__Exercise brief__: Give the count of lines in the records that contain the string "studied", and write nothing but that number.

Extracted data entries:
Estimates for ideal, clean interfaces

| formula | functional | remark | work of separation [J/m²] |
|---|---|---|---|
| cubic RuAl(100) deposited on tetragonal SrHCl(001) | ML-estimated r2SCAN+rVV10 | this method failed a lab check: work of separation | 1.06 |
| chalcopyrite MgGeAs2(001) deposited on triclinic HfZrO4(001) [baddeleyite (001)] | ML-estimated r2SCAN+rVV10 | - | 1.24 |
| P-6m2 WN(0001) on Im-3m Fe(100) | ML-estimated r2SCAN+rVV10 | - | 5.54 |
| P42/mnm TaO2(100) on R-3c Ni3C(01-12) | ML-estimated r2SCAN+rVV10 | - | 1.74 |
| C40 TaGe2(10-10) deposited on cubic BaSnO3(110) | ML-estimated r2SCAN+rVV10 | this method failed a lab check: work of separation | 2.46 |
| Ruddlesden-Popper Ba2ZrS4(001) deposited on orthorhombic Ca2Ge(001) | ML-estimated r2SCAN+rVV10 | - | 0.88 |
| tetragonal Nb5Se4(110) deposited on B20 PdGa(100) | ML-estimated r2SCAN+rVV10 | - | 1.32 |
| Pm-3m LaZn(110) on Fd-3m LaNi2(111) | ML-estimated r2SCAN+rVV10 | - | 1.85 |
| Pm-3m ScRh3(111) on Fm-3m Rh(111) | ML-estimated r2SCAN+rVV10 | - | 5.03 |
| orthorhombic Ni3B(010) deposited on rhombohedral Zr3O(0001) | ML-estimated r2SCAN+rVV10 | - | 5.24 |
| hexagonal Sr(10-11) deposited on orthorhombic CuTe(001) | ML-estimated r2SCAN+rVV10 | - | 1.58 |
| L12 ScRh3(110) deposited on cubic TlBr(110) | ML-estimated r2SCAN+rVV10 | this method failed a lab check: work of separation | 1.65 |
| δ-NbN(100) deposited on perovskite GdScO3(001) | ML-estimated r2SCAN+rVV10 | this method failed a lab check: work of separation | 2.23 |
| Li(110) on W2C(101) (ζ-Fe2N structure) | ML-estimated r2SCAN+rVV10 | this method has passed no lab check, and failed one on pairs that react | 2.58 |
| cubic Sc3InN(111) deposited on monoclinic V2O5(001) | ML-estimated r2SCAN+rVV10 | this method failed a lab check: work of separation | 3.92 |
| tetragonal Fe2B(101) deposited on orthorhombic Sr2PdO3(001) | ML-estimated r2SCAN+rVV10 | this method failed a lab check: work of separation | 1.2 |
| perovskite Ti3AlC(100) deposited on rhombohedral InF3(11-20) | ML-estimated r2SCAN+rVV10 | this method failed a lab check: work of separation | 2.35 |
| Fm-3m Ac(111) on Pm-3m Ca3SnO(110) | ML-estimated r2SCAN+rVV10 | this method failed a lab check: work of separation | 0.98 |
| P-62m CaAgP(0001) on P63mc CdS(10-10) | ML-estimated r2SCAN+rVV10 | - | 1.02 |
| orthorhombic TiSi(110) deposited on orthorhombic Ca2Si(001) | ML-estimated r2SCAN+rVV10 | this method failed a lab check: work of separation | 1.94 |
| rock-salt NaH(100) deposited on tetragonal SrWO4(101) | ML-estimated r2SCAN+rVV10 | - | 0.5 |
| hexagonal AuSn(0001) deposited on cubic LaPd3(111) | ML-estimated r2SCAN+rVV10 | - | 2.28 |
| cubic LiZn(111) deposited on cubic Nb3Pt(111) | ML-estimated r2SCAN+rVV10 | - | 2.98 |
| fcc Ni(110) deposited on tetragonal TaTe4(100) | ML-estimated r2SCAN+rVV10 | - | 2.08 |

--

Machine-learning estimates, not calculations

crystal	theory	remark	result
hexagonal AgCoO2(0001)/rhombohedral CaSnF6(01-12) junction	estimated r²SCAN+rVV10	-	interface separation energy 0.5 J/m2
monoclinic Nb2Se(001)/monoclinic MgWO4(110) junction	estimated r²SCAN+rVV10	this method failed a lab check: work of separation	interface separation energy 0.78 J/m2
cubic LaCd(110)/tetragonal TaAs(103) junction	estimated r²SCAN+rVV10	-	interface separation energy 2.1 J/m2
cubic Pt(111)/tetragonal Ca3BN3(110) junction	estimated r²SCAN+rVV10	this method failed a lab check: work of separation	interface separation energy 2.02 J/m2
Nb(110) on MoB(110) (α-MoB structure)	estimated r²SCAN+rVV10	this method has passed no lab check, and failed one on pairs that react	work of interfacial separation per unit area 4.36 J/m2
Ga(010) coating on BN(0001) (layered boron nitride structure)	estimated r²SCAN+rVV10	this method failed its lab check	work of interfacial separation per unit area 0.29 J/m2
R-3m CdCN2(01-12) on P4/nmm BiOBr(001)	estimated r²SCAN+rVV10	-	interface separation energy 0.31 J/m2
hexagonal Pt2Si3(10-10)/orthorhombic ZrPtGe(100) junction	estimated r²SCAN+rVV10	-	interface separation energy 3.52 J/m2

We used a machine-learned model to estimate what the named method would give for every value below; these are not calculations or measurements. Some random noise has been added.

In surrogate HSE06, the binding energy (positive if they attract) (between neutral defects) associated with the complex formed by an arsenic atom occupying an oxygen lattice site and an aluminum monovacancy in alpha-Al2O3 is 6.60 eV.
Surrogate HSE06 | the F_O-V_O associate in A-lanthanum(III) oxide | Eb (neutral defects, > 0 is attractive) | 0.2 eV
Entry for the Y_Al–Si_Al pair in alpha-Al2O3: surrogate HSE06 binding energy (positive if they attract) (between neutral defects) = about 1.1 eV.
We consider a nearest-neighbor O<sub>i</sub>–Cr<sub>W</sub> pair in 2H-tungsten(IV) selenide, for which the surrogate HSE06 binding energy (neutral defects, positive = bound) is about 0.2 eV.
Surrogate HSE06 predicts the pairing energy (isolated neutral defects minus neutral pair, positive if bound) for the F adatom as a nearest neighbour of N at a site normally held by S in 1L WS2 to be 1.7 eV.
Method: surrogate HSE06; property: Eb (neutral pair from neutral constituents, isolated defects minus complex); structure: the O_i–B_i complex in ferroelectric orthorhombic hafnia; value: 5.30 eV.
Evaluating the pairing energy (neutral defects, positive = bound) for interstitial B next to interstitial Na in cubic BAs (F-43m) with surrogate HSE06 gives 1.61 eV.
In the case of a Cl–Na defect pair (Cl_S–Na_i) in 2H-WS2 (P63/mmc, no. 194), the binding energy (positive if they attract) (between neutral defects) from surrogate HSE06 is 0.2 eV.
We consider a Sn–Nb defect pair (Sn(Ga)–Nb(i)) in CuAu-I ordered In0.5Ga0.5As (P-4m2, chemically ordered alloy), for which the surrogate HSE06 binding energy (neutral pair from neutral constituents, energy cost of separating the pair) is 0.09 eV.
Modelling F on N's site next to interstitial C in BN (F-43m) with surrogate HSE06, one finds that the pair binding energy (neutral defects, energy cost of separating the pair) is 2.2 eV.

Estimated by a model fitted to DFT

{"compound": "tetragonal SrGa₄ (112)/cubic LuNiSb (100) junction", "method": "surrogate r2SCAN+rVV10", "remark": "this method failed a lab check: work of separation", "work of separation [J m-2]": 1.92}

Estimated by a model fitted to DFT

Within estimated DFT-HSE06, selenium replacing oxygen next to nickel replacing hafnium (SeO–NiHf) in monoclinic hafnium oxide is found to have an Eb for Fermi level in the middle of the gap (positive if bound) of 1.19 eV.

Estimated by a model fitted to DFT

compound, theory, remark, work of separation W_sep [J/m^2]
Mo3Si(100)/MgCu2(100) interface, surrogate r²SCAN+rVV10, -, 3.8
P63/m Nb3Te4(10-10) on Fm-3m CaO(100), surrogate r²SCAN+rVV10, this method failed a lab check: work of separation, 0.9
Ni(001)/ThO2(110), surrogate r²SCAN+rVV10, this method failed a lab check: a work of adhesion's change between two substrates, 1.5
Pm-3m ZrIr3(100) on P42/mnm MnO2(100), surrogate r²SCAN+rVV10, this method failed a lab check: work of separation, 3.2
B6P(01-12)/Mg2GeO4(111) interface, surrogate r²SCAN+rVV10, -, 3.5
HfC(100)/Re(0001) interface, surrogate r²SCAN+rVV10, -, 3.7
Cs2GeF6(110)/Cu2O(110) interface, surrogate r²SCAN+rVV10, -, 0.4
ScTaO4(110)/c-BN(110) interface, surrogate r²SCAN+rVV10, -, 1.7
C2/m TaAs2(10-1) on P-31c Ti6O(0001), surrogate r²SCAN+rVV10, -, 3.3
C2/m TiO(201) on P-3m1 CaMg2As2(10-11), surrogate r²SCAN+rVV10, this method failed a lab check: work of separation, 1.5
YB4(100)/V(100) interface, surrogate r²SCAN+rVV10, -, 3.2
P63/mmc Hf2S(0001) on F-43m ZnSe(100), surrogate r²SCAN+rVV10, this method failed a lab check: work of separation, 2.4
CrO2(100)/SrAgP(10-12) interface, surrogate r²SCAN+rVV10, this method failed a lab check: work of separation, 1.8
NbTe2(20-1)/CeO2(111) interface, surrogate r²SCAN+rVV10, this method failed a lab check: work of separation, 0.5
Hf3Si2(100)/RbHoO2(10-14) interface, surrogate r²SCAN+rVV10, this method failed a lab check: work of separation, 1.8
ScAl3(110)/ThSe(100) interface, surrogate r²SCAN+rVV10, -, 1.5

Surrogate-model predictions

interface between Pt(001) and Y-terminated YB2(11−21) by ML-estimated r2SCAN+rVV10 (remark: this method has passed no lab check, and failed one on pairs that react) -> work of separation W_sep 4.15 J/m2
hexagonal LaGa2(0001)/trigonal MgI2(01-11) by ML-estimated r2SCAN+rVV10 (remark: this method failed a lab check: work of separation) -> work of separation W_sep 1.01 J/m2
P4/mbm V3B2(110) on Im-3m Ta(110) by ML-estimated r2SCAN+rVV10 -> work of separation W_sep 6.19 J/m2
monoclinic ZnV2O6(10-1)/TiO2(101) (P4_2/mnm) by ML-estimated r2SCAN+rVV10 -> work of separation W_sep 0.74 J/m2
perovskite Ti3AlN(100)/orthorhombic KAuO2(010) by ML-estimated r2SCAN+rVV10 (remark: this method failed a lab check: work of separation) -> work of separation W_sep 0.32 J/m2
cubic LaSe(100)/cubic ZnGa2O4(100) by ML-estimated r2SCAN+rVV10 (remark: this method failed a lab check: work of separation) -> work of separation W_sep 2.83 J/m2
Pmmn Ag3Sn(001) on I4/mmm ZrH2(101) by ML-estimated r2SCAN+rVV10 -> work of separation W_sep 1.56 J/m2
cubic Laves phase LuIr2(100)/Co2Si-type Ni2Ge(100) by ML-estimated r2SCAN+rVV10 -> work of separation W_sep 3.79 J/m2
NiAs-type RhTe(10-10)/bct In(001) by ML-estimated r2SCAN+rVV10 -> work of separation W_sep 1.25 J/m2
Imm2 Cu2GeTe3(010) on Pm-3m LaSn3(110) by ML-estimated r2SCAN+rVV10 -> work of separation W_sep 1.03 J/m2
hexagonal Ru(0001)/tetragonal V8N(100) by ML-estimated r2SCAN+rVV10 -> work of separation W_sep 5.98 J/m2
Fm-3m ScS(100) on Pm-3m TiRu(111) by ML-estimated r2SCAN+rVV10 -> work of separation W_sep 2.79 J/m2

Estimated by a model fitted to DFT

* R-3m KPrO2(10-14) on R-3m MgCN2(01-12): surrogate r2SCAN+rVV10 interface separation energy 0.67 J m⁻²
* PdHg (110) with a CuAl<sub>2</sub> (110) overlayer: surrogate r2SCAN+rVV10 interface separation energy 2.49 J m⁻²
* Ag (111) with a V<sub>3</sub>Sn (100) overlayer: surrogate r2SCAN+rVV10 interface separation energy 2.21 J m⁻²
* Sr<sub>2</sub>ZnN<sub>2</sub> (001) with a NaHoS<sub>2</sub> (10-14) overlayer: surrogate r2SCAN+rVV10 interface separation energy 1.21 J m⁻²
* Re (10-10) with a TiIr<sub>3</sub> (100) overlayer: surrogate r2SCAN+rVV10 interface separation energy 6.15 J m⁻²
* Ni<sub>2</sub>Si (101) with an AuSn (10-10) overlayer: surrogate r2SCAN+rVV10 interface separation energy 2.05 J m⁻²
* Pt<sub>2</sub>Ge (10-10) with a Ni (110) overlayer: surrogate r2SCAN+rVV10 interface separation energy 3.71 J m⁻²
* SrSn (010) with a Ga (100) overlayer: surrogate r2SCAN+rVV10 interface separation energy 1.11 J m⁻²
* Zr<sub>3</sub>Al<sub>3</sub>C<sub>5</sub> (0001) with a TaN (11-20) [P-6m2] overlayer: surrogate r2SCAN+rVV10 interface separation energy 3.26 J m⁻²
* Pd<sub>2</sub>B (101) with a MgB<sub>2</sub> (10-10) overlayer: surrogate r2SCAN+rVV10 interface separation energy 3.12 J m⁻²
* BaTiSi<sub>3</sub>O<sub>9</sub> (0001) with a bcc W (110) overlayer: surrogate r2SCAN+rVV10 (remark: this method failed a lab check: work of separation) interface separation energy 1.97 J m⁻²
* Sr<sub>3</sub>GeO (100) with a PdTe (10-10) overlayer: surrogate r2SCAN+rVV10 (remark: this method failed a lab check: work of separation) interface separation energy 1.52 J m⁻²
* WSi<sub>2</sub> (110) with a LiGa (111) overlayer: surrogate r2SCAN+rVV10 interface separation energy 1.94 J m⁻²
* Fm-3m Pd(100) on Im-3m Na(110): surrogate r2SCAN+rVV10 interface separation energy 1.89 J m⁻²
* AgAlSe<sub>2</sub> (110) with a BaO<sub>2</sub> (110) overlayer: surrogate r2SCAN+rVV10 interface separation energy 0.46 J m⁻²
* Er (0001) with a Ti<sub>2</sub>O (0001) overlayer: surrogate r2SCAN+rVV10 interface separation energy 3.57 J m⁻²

---

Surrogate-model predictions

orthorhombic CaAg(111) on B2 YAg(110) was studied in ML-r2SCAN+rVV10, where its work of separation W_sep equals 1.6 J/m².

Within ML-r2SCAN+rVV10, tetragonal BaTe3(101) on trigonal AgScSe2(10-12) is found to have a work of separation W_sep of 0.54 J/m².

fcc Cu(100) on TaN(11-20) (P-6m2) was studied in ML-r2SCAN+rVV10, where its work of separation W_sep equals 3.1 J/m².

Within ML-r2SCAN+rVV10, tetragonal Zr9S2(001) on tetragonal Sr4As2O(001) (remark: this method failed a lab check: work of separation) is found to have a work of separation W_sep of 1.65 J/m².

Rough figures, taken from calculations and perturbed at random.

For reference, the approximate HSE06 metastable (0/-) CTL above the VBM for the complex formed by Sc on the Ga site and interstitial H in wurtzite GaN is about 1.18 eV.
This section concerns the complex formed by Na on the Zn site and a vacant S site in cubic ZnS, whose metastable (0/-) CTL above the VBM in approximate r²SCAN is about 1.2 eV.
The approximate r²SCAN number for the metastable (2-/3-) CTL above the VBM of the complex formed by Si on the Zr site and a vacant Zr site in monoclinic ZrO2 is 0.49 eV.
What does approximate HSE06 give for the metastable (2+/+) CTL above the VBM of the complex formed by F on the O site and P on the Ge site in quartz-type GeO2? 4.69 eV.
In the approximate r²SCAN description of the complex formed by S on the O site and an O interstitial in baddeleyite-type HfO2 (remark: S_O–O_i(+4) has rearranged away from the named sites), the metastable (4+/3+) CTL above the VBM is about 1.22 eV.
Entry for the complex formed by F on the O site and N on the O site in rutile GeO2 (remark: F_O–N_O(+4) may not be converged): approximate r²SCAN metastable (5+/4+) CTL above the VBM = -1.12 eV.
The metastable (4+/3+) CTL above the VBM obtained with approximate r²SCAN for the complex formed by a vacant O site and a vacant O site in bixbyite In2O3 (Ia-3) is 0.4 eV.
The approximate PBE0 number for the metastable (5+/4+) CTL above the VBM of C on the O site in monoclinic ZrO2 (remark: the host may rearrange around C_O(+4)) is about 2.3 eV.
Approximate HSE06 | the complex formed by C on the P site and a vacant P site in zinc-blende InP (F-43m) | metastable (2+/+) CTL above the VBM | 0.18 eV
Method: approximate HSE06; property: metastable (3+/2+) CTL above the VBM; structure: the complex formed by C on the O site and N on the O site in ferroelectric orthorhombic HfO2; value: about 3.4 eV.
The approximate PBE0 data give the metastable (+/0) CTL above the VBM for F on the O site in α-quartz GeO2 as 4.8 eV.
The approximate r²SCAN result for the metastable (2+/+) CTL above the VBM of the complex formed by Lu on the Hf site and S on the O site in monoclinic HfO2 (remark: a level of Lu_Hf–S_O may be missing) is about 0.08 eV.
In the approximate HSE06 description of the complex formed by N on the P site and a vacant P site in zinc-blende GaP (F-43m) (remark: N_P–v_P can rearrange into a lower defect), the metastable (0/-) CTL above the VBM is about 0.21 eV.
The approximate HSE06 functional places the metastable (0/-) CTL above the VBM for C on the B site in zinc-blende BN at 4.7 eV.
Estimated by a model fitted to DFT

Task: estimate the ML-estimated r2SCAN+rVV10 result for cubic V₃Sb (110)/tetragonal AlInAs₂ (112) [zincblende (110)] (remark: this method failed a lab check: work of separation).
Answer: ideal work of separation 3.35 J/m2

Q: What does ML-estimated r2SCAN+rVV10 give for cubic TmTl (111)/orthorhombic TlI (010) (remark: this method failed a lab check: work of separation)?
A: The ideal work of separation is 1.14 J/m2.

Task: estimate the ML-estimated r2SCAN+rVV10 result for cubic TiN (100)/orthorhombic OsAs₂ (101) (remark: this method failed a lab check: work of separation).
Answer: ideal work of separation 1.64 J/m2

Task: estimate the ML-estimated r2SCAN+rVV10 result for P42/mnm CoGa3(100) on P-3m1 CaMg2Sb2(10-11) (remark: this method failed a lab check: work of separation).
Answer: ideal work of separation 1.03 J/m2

__Result of this task__: 2